EXERCISE
Copy exactly the lines of the records below, and only those lines, beginning with the line that contains "N 0.443 9.653 22.236" and ending with the line that contains "N 3.1 1.971 12.731".

SUPPLIED DATA
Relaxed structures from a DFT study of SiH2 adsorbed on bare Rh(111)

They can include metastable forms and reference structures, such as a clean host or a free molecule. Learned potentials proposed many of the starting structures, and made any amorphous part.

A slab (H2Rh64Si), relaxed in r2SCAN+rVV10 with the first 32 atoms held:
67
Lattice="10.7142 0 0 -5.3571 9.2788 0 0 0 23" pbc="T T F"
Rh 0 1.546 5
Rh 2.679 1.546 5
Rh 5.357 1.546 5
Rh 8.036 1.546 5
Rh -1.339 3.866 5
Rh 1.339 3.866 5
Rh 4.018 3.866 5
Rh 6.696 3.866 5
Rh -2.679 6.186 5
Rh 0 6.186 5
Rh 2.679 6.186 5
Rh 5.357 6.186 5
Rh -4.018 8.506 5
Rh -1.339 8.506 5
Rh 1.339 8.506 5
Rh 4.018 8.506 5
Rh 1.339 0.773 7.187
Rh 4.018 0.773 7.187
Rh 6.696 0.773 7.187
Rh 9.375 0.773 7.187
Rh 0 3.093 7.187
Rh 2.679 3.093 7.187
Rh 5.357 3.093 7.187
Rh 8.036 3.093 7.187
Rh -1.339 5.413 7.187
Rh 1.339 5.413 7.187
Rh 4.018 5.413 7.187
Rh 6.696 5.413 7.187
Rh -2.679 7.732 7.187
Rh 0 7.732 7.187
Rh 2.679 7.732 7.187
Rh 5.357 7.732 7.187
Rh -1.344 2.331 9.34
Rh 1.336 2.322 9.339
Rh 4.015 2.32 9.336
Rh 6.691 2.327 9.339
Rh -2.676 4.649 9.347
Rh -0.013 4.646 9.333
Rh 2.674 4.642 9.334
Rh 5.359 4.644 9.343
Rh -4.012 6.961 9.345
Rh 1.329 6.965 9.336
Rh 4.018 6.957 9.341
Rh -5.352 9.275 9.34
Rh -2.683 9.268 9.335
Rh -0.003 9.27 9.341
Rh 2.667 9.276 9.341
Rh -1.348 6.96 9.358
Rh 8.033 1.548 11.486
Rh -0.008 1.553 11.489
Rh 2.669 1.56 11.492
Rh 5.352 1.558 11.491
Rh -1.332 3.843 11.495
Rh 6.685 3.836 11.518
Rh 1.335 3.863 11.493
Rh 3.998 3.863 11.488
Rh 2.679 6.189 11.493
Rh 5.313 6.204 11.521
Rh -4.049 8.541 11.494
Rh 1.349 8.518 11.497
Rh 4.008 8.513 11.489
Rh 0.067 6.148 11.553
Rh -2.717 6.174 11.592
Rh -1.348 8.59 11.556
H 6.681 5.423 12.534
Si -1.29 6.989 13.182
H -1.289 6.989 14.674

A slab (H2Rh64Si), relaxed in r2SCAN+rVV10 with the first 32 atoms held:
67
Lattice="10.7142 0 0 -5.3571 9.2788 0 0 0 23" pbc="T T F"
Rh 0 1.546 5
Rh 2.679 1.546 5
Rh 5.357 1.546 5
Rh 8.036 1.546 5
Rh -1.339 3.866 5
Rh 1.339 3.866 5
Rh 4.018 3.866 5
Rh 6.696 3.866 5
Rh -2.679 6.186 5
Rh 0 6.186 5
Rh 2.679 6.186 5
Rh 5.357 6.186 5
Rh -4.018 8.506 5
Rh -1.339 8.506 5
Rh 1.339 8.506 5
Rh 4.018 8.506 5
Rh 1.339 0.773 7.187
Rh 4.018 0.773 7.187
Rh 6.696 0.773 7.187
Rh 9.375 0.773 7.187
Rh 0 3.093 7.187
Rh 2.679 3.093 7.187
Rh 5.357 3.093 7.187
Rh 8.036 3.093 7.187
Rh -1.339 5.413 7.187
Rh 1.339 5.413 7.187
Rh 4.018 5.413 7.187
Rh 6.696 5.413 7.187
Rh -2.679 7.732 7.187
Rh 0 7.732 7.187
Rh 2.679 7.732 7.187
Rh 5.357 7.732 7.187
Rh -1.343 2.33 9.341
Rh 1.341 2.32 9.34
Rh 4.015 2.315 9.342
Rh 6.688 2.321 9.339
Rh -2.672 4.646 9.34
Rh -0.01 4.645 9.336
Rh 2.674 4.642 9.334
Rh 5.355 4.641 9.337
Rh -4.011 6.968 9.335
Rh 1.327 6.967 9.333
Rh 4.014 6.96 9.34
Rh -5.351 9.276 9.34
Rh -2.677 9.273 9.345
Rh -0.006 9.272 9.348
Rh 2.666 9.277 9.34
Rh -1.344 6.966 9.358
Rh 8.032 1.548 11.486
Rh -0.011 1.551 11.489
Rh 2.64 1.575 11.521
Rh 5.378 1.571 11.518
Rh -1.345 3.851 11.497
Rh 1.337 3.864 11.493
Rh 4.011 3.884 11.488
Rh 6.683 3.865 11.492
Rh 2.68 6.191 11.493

---

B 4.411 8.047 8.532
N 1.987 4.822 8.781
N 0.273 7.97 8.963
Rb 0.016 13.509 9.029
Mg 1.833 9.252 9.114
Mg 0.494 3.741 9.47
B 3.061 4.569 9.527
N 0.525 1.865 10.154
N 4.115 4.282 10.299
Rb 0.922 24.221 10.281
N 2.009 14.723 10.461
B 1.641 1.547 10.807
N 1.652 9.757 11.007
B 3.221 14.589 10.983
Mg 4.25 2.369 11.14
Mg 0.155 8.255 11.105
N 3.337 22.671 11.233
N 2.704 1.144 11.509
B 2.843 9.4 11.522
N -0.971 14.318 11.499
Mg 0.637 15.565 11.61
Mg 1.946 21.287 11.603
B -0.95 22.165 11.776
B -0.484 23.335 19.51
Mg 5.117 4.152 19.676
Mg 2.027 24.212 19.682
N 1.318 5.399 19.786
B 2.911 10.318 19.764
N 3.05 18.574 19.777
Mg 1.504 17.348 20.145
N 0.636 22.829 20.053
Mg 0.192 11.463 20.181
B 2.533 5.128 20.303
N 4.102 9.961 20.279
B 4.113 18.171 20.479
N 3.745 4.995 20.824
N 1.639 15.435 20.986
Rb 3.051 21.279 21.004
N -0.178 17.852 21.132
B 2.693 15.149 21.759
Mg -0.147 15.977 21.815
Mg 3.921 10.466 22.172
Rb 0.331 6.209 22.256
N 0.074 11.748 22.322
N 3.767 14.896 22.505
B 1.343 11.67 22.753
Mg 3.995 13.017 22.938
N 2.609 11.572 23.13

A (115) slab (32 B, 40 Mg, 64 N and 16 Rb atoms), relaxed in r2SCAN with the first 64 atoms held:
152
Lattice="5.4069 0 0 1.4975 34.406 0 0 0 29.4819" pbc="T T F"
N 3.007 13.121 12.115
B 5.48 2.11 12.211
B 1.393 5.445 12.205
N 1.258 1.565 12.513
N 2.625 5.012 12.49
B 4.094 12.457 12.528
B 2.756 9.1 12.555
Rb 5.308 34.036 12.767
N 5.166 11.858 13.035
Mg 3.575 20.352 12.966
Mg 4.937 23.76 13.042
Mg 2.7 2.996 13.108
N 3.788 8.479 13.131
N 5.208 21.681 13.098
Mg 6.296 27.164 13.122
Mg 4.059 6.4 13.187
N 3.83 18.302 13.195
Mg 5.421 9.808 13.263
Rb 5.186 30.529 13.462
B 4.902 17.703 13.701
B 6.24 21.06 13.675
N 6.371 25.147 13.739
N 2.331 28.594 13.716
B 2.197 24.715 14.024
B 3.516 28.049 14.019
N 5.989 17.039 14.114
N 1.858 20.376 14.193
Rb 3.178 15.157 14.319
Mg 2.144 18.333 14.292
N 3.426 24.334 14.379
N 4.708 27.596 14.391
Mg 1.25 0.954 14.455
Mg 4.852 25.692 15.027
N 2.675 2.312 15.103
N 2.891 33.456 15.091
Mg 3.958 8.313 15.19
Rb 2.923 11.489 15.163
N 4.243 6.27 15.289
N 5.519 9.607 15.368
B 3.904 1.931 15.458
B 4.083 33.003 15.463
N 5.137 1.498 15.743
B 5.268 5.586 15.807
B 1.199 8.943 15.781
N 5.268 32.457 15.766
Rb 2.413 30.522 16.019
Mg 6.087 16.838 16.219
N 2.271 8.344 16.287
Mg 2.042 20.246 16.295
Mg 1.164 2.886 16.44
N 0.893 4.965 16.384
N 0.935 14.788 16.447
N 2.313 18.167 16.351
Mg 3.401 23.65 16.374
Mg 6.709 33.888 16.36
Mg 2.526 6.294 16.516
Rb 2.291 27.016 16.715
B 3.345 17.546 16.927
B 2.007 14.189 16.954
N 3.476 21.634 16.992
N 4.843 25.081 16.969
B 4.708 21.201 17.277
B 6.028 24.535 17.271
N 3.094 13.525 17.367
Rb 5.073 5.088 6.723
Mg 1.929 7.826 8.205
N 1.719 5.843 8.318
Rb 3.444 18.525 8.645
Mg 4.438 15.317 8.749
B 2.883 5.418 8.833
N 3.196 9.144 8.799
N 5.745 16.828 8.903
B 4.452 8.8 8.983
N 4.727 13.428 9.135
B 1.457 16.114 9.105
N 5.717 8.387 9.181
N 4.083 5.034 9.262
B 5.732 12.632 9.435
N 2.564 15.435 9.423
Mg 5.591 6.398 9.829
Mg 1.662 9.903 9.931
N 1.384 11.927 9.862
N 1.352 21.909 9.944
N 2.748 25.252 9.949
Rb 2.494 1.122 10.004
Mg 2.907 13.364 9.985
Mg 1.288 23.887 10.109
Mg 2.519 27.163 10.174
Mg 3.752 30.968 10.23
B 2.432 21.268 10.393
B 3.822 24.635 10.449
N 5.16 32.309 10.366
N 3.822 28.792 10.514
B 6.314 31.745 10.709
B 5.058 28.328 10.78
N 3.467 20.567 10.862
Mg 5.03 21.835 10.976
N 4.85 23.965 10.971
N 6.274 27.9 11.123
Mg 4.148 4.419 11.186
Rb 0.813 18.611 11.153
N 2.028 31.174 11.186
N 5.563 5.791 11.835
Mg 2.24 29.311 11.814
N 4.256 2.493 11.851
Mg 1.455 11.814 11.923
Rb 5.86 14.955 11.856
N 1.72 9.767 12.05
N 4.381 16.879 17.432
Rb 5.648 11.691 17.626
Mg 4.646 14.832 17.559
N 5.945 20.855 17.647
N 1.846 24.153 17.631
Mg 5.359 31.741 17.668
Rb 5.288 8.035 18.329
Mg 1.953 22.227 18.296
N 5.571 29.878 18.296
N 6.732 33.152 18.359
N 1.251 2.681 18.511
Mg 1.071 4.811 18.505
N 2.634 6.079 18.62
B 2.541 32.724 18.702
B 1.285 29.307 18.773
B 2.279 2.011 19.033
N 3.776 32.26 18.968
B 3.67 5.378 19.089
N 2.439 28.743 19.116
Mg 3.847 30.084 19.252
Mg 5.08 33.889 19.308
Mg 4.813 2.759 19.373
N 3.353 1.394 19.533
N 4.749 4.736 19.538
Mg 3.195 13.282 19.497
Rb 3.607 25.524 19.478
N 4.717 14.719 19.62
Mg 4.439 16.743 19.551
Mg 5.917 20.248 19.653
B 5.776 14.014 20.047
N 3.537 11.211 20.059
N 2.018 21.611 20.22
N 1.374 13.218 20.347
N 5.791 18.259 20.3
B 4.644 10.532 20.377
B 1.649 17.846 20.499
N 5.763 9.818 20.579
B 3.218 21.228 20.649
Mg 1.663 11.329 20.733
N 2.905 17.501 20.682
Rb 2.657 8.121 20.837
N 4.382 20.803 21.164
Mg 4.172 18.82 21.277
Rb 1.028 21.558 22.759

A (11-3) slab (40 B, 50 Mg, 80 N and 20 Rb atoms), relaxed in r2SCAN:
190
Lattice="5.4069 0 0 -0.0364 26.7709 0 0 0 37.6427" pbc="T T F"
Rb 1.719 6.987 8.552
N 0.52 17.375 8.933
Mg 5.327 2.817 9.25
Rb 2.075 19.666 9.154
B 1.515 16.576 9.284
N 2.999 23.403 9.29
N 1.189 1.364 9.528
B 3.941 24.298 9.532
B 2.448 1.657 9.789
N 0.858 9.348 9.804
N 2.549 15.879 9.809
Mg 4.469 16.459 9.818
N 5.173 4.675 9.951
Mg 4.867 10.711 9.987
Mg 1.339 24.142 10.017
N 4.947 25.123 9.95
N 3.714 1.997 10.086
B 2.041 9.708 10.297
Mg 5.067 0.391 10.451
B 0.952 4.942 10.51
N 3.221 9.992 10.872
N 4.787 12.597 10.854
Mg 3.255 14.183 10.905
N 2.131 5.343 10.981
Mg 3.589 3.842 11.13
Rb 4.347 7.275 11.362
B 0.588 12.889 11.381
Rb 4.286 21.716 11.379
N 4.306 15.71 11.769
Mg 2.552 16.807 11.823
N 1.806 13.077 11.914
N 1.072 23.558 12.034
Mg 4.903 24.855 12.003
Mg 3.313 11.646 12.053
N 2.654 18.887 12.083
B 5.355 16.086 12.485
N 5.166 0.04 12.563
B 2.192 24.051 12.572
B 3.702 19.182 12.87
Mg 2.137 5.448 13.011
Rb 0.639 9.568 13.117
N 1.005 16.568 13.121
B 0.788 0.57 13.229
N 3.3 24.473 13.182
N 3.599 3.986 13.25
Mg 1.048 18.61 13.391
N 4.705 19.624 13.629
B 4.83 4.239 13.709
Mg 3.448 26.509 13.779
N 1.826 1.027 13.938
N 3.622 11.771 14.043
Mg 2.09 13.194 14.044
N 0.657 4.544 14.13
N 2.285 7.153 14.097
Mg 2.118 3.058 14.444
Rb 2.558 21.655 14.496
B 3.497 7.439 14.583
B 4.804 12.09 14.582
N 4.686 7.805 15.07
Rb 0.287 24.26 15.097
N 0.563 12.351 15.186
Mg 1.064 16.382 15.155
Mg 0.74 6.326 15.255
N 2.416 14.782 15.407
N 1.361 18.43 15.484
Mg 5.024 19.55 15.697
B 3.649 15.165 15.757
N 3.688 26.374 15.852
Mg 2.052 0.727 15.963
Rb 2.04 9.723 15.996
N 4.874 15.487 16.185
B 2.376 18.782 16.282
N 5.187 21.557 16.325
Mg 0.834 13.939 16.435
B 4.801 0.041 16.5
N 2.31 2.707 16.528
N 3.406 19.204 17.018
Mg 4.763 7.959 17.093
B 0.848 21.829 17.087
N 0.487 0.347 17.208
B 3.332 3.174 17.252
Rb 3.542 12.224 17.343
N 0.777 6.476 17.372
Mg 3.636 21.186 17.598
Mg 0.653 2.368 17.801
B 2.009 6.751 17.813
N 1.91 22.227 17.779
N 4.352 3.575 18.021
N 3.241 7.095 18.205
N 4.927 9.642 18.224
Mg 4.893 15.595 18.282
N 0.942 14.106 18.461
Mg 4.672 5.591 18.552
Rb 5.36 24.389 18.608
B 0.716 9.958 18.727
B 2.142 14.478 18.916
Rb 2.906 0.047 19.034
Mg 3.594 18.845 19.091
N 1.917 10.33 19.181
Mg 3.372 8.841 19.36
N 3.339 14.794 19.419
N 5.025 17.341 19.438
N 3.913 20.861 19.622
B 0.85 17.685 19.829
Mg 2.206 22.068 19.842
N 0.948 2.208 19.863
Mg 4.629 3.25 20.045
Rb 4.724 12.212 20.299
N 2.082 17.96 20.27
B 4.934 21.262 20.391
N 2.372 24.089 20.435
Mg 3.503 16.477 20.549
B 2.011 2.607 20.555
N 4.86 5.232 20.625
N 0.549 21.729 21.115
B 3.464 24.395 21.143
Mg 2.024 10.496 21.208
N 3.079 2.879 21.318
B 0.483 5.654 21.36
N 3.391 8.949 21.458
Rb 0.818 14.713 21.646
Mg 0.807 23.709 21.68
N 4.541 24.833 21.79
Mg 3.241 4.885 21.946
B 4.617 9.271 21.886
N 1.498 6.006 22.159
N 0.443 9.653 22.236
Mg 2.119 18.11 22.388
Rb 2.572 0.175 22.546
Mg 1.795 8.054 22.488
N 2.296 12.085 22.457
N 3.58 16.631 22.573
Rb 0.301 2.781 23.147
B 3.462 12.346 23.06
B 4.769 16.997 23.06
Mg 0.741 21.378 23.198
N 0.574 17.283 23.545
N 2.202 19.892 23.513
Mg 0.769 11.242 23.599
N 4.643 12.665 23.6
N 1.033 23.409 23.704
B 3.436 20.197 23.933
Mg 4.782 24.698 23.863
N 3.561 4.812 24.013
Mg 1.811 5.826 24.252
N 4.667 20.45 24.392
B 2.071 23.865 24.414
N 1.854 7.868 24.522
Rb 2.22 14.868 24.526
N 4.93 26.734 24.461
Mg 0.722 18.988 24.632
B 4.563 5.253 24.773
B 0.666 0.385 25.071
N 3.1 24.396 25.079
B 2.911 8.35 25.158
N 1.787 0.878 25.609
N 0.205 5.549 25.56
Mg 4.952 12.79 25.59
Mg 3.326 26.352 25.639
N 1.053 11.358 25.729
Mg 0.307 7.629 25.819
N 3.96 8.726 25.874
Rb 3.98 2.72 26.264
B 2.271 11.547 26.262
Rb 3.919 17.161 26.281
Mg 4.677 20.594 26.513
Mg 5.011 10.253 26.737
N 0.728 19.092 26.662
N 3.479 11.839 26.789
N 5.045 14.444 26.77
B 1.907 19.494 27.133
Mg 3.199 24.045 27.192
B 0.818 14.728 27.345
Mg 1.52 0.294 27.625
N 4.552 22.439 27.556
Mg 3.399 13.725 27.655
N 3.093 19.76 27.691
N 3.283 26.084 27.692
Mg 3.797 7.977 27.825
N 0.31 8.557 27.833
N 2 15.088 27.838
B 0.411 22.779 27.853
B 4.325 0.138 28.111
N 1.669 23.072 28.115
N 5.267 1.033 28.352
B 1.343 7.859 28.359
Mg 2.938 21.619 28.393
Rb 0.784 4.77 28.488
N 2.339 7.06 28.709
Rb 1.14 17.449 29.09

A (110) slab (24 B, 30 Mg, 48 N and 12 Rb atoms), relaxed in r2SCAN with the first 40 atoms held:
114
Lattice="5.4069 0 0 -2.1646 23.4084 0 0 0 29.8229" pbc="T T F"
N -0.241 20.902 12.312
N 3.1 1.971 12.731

WRITTEN REPLY
N 0.443 9.653 22.236
Mg 2.119 18.11 22.388
Rb 2.572 0.175 22.546
Mg 1.795 8.054 22.488
N 2.296 12.085 22.457
N 3.58 16.631 22.573
Rb 0.301 2.781 23.147
B 3.462 12.346 23.06
B 4.769 16.997 23.06
Mg 0.741 21.378 23.198
N 0.574 17.283 23.545
N 2.202 19.892 23.513
Mg 0.769 11.242 23.599
N 4.643 12.665 23.6
N 1.033 23.409 23.704
B 3.436 20.197 23.933
Mg 4.782 24.698 23.863
N 3.561 4.812 24.013
Mg 1.811 5.826 24.252
N 4.667 20.45 24.392
B 2.071 23.865 24.414
N 1.854 7.868 24.522
Rb 2.22 14.868 24.526
N 4.93 26.734 24.461
Mg 0.722 18.988 24.632
B 4.563 5.253 24.773
B 0.666 0.385 25.071
N 3.1 24.396 25.079
B 2.911 8.35 25.158
N 1.787 0.878 25.609
N 0.205 5.549 25.56
Mg 4.952 12.79 25.59
Mg 3.326 26.352 25.639
N 1.053 11.358 25.729
Mg 0.307 7.629 25.819
N 3.96 8.726 25.874
Rb 3.98 2.72 26.264
B 2.271 11.547 26.262
Rb 3.919 17.161 26.281
Mg 4.677 20.594 26.513
Mg 5.011 10.253 26.737
N 0.728 19.092 26.662
N 3.479 11.839 26.789
N 5.045 14.444 26.77
B 1.907 19.494 27.133
Mg 3.199 24.045 27.192
B 0.818 14.728 27.345
Mg 1.52 0.294 27.625
N 4.552 22.439 27.556
Mg 3.399 13.725 27.655
N 3.093 19.76 27.691
N 3.283 26.084 27.692
Mg 3.797 7.977 27.825
N 0.31 8.557 27.833
N 2 15.088 27.838
B 0.411 22.779 27.853
B 4.325 0.138 28.111
N 1.669 23.072 28.115
N 5.267 1.033 28.352
B 1.343 7.859 28.359
Mg 2.938 21.619 28.393
Rb 0.784 4.77 28.488
N 2.339 7.06 28.709
Rb 1.14 17.449 29.09

A (110) slab (24 B, 30 Mg, 48 N and 12 Rb atoms), relaxed in r2SCAN with the first 40 atoms held:
114
Lattice="5.4069 0 0 -2.1646 23.4084 0 0 0 29.8229" pbc="T T F"
N -0.241 20.902 12.312
N 3.1 1.971 12.731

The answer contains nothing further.